--- Task item ---
Reproduce verbatim only the lines from the one containing "With hybrid DFT (HSE06), we obtain for F" through the last line below, both included.

Start of Material to process

Calculations on freestanding monolayer h-BN with Bi substituted at the N site with r2SCAN+rVV10 (remark: such values missed their lab check) yield an E(+/0) - E_VBM of -0.04 eV, a vacuum-aligned ε(+1/0) of -6.08 eV, an E(0/-) - E_VBM of 4.79 eV and a vacuum-aligned ε(0/-1) of -1.25 eV.

Calculations on Ge on S's site in zinc-blende CdS in F-43m with G0W0 from r2SCAN + r2SCAN relaxation energies (remark: an unsure finite-size correction; not converged with the cell's size; not checked against measurements) yield an E(4+/2+) - E_VBM of 0.88 eV.

With G0W0 from r2SCAN + r2SCAN relaxation energies, we obtain for Si_O in corundum-type Ga2O3 (remark: an unsure finite-size correction; the host's gap may be too narrow; not converged with the cell's size; not checked against measurements) an E(6+/4+) - E_VBM of 2.63 eV and an E(4+/2+) - E_VBM of 3.91 eV.

Calculations on Ge on W's site in free-standing monolayer 2H-WS2 with dielectric-dependent range-separated hybrid r2SCAN (remark: such values missed their lab check) yield an E(+/0) - E_VBM of 0.55 eV, an E_CBM - E(+/0) of 2.38 eV, a vacuum-aligned ε(+1/0) of -5.88 eV, an E(0/-) - E_VBM of 1.46 eV, an E_CBM - E(0/-) of 1.46 eV and a vacuum-aligned ε(0/-1) of -4.97 eV.

Calculations on Ar_i in wurtzite AlN in P63mc with hybrid DFT (HSE06) (remark: the carriers may be the host's own; a lower state may be missing; not converged with the cell's size; the host's gap may be too narrow; this method missed its lab check) yield an E(2+/+) - E_VBM of 1.32 eV, an E_CBM - E(2+/+) of 4.28 eV, an E(+/0) - E_VBM of 1.64 eV and an E_CBM - E(+/0) of 3.95 eV.

Calculations on Zn_Si in 4H-SiC in P63mc (in its lowest form at each charge) with hybrid DFT (HSE06) (remark: the spin is unsure; not checked against measurements) yield an E(0/-) - E_VBM of 0.82 eV, a pressure coefficient of the (0/-1) charge transition level with respect to the valence band edge of 2 meV/GPa and a ∂(E_CBM − ε(0/-1))/∂P of 0 meV/GPa.

Calculations on interstitial Mo in monoclinic HfO2 in P21/c with r2SCAN with HSE06 band edges (remark: a lower state may be missing; less sure for a partly filled d or f shell; the host's gap may be too narrow) yield an E(2+/+) - E_VBM of 3.42 eV, an E_CBM - E(2+/+) of 2.27 eV, an E(+/0) - E_VBM of 4.27 eV and an E_CBM - E(+/0) of 1.41 eV.

Calculations on an adatom of Hf on free-standing monolayer 2H-WSe2 with r2SCAN+rVV10+SOC (remark: such values missed their lab check) yield an E(2+/+) - E_VBM of -0.85 eV, an E_CBM - E(2+/+) of 2.26 eV and a vacuum-aligned ε(+2/+1) of -5.94 eV.

Calculations on Mg on Si's site in diamond cubic Si in Fd-3m (net spin 2 μB at charge 0 and 1 μB at charge -1) with HISS (remark: the spin is unsure; this method missed its lab check) yield an E(0/-) - E_VBM of 0.62 eV and an E_CBM - E(0/-) of 0.79 eV.

With r2SCAN with HSE06 band edges + a hydrogenic model with r2SCAN's band mass, we obtain for Si_In in GaInZnO4 in R3m (remark: the host's gap may be too narrow; this method missed its lab check) an E(+/0) - E_VBM of 3.00 eV and an E_CBM - E(+/0) of 0.03 eV.

With r2SCAN+rVV10+SOC, we obtain for La-for-Mo substitution in a freestanding 2H-phase MoS2 monolayer (remark: such values missed their lab check) an E(-/2-) - E_VBM of 1.78 eV, an E_CBM - E(-/2-) of -0.05 eV and a vacuum-aligned ε(-1/-2) of -4.35 eV.

With hybrid DFT (HSE06), we obtain for a vacancy of Pt beside a vacancy of Se in free-standing monolayer 1T-PtSe2 (remark: an unsure charge correction; such values missed their lab check) an E(2+/+) - E_VBM of -0.41 eV, an E_CBM - E(2+/+) of 2.39 eV, a vacuum-aligned ε(+2/+1) of -6.54 eV, an E(-/2-) - E_VBM of 2.26 eV, an E_CBM - E(-/2-) of -0.29 eV and a vacuum-aligned ε(-1/-2) of -3.87 eV.

Calculations on interstitial Au in wurtzite ZnO in P63mc with DD-RSH-CAM (remark: a lower state may be missing; spin-orbit coupling matters here, and is left out; less sure for a partly filled d or f shell; a charge may not be stable; the host's gap may be too wide; this method missed its lab check) yield an E(3+/2+) - E_VBM of 0.53 eV, an E_CBM - E(3+/2+) of 3.41 eV, an E(2+/+) - E_VBM of 0.59 eV and an E_CBM - E(2+/+) of 3.35 eV.

Calculations on Zn-for-Mo substitution in a freestanding 2H-phase MoSe2 monolayer with r2SCAN+rVV10+SOC (remark: such values missed their lab check) yield an E(-/2-) - E_VBM of 1.76 eV, an E_CBM - E(-/2-) of -0.30 eV and a vacuum-aligned ε(-1/-2) of -3.72 eV.

Calculations on Sr on Zr's site in ZrO2 in Pca21 with hybrid DFT (HSE06) (remark: the host's gap may be too narrow) yield an E(0/2-) - E_VBM of 1.16 eV and an E_CBM - E(0/2-) of 4.37 eV.

With hybrid DFT (HSE06), we obtain for Ta_i in α-Al2O3 (remark: a lower state may be missing; spin-orbit coupling matters here, and is left out; less sure for a partly filled d or f shell; the host's gap may be too narrow; this method missed its lab check) an E(3+/+) - E_VBM of 5.25 eV, an E_CBM - E(3+/+) of 2.86 eV, an E(+/0) - E_VBM of 7.02 eV, an E_CBM - E(+/0) of 1.09 eV, an E(0/2-) - E_VBM of 7.13 eV and an E_CBM - E(0/2-) of 0.98 eV.

With DD-RSH-CAM, we obtain for Re_Si in β-Si3N4 in P63/m (remark: spin-orbit coupling matters here, and is left out; less sure for a partly filled d or f shell) an E(-/4-) - E_VBM of 5.43 eV and an E_CBM - E(-/4-) of 1.45 eV.

Calculations on V_O in quartz (SiO2) in P3221 (net spin 1 μB at charge +1 and 0 μB at charge 0, in a metastable form at charge +1) with DD-r2SCAN (remark: one charge is never the lowest (negative U)) yield an E(+/0) - E_VBM of 3.28 eV and an E_CBM - E(+/0) of 7.30 eV.

With dielectric-dependent range-separated hybrid r2SCAN, we obtain for O2 at the S site of a free-standing CdI2-type (1T) HfS2 monolayer (remark: the same atoms are lower as another defect; such values missed their lab check) an E(2+/0) - E_VBM of 0.38 eV, an E_CBM - E(2+/0) of 2.67 eV and a vacuum-aligned ε(+2/0) of -7.11 eV.

With HSE06 on r2SCAN geometries, we obtain for an excess Al atom in non-crystalline Y2Si2O7 (mean over cells' lowest sites) (remark: not checked against measurements; a learned potential made the glass; a charge between them is left out, as it didn't stay on the guest) an E(3+/+) - E_VBM of 4.32 eV.

With DD-RSH-CAM, we obtain for Fe_Ti in anatase TiO2 (remark: not converged with the cell's size; less sure for a partly filled d or f shell; a charge may not be stable; this method missed its lab check) an E(-/2-) - E_VBM of 4.11 eV and an E_CBM - E(-/2-) of 0.55 eV.

Calculations on Te interstitial impurity inside a free-standing trigonal-prismatic (2H) WTe2 monolayer with hybrid DFT (HSE06) (remark: the same atoms are lower as another defect; such values missed their lab check) yield an E(+/0) - E_VBM of 0.44 eV, an E_CBM - E(+/0) of 1.09 eV, a vacuum-aligned ε(+1/0) of -4.56 eV, an E(0/-) - E_VBM of 1.38 eV, an E_CBM - E(0/-) of 0.15 eV and a vacuum-aligned ε(0/-1) of -3.62 eV.

Calculations on interstitial Zn in rutile SnO2 in P42/mnm with HSE06 + a hydrogenic model with r2SCAN's band mass (remark: a lower state may be missing; the host's gap may be too narrow; this method missed its lab check) yield an E(2+/+) - E_VBM of 2.76 eV, an E_CBM - E(2+/+) of 0.10 eV, an E(+/0) - E_VBM of 2.84 eV and an E_CBM - E(+/0) of 0.03 eV.

With G0W0 from r2SCAN + r2SCAN relaxation energies, we obtain for Au_Al in ordered In0.125Al0.875N in Cm (an ordered alloy, on the 4b site with 4 N neighbours at a mean 1.90 Å) (remark: spin-orbit coupling matters here, and is left out; less sure for a partly filled d or f shell; a lower state may be missing; the host's gap may be too narrow; not converged with the cell's size; not checked against measurements) an E(0/-) - E_VBM of 1.97 eV.

With rev-vdW-DF2, we obtain for F substituting for S in free-standing monolayer 1T-SnS2 (remark: depends on the cell's size; a carrier spreads over the cell; such values missed their lab check) an E(+/0) - E_VBM of 1.09 eV, an E_CBM - E(+/0) of 0.39 eV and a vacuum-aligned ε(+1/0) of -5.85 eV.

Calculations on a single F atom adsorbed on the Se side of free-standing 2H Janus MoSSe monolayer with hybrid DFT (HSE06) (remark: such values missed their lab check) yield an E(+/0) - E_VBM of 0.34 eV, an E_CBM - E(+/0) of 1.76 eV, a vacuum-aligned ε(+1/0) of -5.72 eV, an E(0/-) - E_VBM of 0.86 eV, an E_CBM - E(0/-) of 1.24 eV and a vacuum-aligned ε(0/-1) of -5.20 eV.

Calculations on Zn_Ga defect in a free-standing GaSe monolayer with r2SCAN+rVV10+SOC (remark: such values missed their lab check) yield an E(+/0) - E_VBM of 0.02 eV, an E_CBM - E(+/0) of 2.55 eV, a vacuum-aligned ε(+1/0) of -6.04 eV, an E(0/-) - E_VBM of 0.83 eV, an E_CBM - E(0/-) of 1.74 eV and a vacuum-aligned ε(0/-1) of -5.23 eV.

With hybrid DFT (HSE06), we obtain for F on O's site in HfZrO4 in P-1 (an ordered alloy, on the 2i site with 1 Hf + 2 Zr + 1 O neighbours at a mean 2.20 Å) (remark: the host's gap may be too narrow; this method missed its lab check) an E(+/0) - E_VBM of 5.22 eV and an E_CBM - E(+/0) of 0.23 eV.

Calculations on the F_N-Al_Ga associate in wurtzite GaN (in its lowest form at each charge) with DFT (r2SCAN) (remark: its two charges lie on unlike sites or axes; not checked against measurements) yield an E(2+/0) - E_VBM of 1.98 eV, a pressure coefficient of the (+2/0) charge transition level with respect to the valence band edge of -6 meV/GPa and a ∂(E_CBM − ε(+2/0))/∂P of 42 meV/GPa.

With hybrid DFT (HSE06), we obtain for Zr on Ga's site in zinc-blende GaP in F-43m (remark: less sure for a partly filled d or f shell; this method missed its lab check) an E(+/0) - E_VBM of 1.30 eV, an E_CBM - E(+/0) of 0.96 eV, an E(0/-) - E_VBM of 1.99 eV and an E_CBM - E(0/-) of 0.27 eV.

Calculations on S adatom on a freestanding 1T-phase PtS2 monolayer with rev-vdW-DF2 (remark: such values missed their lab check) yield an E(+/0) - E_VBM of -0.34 eV, an E_CBM - E(+/0) of 2.10 eV, a vacuum-aligned ε(+1/0) of -6.90 eV, an E(0/-) - E_VBM of 2.21 eV, an E_CBM - E(0/-) of -0.45 eV and a vacuum-aligned ε(0/-1) of -4.36 eV.

With DFT (r2SCAN), we obtain for O_i defect in amorphous In-Ga-Zn oxide, cation ratio In:Ga:Zn = 1:2:1 (at a site where it rests at charge 0 as a peroxide ion, with O bonded to Ga at 1.93 Å, Zn at 2.11 Å, and O bonded to Ga at 1.93 Å, In at 2.23 Å) (remark: a learned potential made the glass; not checked against measurements, and a related check on crystals missed; one site in one model) an E(0/2-) - E_VBM of 0.70 eV.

End of Material to process

--- Answer section ---
With hybrid DFT (HSE06), we obtain for F on O's site in HfZrO4 in P-1 (an ordered alloy, on the 2i site with 1 Hf + 2 Zr + 1 O neighbours at a mean 2.20 Å) (remark: the host's gap may be too narrow; this method missed its lab check) an E(+/0) - E_VBM of 5.22 eV and an E_CBM - E(+/0) of 0.23 eV.

Calculations on the F_N-Al_Ga associate in wurtzite GaN (in its lowest form at each charge) with DFT (r2SCAN) (remark: its two charges lie on unlike sites or axes; not checked against measurements) yield an E(2+/0) - E_VBM of 1.98 eV, a pressure coefficient of the (+2/0) charge transition level with respect to the valence band edge of -6 meV/GPa and a ∂(E_CBM − ε(+2/0))/∂P of 42 meV/GPa.

With hybrid DFT (HSE06), we obtain for Zr on Ga's site in zinc-blende GaP in F-43m (remark: less sure for a partly filled d or f shell; this method missed its lab check) an E(+/0) - E_VBM of 1.30 eV, an E_CBM - E(+/0) of 0.96 eV, an E(0/-) - E_VBM of 1.99 eV and an E_CBM - E(0/-) of 0.27 eV.

Calculations on S adatom on a freestanding 1T-phase PtS2 monolayer with rev-vdW-DF2 (remark: such values missed their lab check) yield an E(+/0) - E_VBM of -0.34 eV, an E_CBM - E(+/0) of 2.10 eV, a vacuum-aligned ε(+1/0) of -6.90 eV, an E(0/-) - E_VBM of 2.21 eV, an E_CBM - E(0/-) of -0.45 eV and a vacuum-aligned ε(0/-1) of -4.36 eV.

With DFT (r2SCAN), we obtain for O_i defect in amorphous In-Ga-Zn oxide, cation ratio In:Ga:Zn = 1:2:1 (at a site where it rests at charge 0 as a peroxide ion, with O bonded to Ga at 1.93 Å, Zn at 2.11 Å, and O bonded to Ga at 1.93 Å, In at 2.23 Å) (remark: a learned potential made the glass; not checked against measurements, and a related check on crystals missed; one site in one model) an E(0/2-) - E_VBM of 0.70 eV.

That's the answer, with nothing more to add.